**Try it**
Below are records; output all of them exactly.
═══ Study material
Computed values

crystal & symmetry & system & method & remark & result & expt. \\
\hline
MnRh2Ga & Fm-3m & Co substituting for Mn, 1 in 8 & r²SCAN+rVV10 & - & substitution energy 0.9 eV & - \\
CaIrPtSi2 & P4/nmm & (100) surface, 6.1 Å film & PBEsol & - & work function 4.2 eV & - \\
══════
**Answer box**
Computed values

crystal & symmetry & system & method & remark & result & expt. \\
\hline
MnRh2Ga & Fm-3m & Co substituting for Mn, 1 in 8 & r²SCAN+rVV10 & - & substitution energy 0.9 eV & - \\
CaIrPtSi2 & P4/nmm & (100) surface, 6.1 Å film & PBEsol & - & work function 4.2 eV & - \\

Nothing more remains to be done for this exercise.